▶ _TASK OBJECTIVE_:
Nothing in the data may be altered; the answer is a verbatim copy of it.
══ INPUT DATA
double perovskite barium ferromolybdate, biaxially strained by -2.4% in the (110) plane, cell otherwise fixed / SOGGA / calculated band gap 0.0 eV
monoclinic ZrS3 (zirconium trisulphide) (P21/m), -2.25% [001] uniaxial strain / HSE06+D3 / volume 21 Å³/atom
tetragonal iron nickel zinc phosphide Fe2NiZnP (P4/mmm) / DFT-HSE06 (remark: not the ground state) / calculated band gap 0.0 eV
RhPd3Cu4 (I4/mmm) / DFT-r2SCAN / density of states within about 0.2 eV of the Fermi level 1.429 states/eV per atom / shear modulus (Hill average) 32.36 GPa / Young's modulus (Hill average) 91.62 GPa / elastic constant C11 285.0 GPa / elastic constant C12 74.79 GPa / elastic constant C13 180.8 GPa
════
▶ _EXERCISE RESPONSE_:
double perovskite barium ferromolybdate, biaxially strained by -2.4% in the (110) plane, cell otherwise fixed / SOGGA / calculated band gap 0.0 eV
monoclinic ZrS3 (zirconium trisulphide) (P21/m), -2.25% [001] uniaxial strain / HSE06+D3 / volume 21 Å³/atom
tetragonal iron nickel zinc phosphide Fe2NiZnP (P4/mmm) / DFT-HSE06 (remark: not the ground state) / calculated band gap 0.0 eV
RhPd3Cu4 (I4/mmm) / DFT-r2SCAN / density of states within about 0.2 eV of the Fermi level 1.429 states/eV per atom / shear modulus (Hill average) 32.36 GPa / Young's modulus (Hill average) 91.62 GPa / elastic constant C11 285.0 GPa / elastic constant C12 74.79 GPa / elastic constant C13 180.8 GPa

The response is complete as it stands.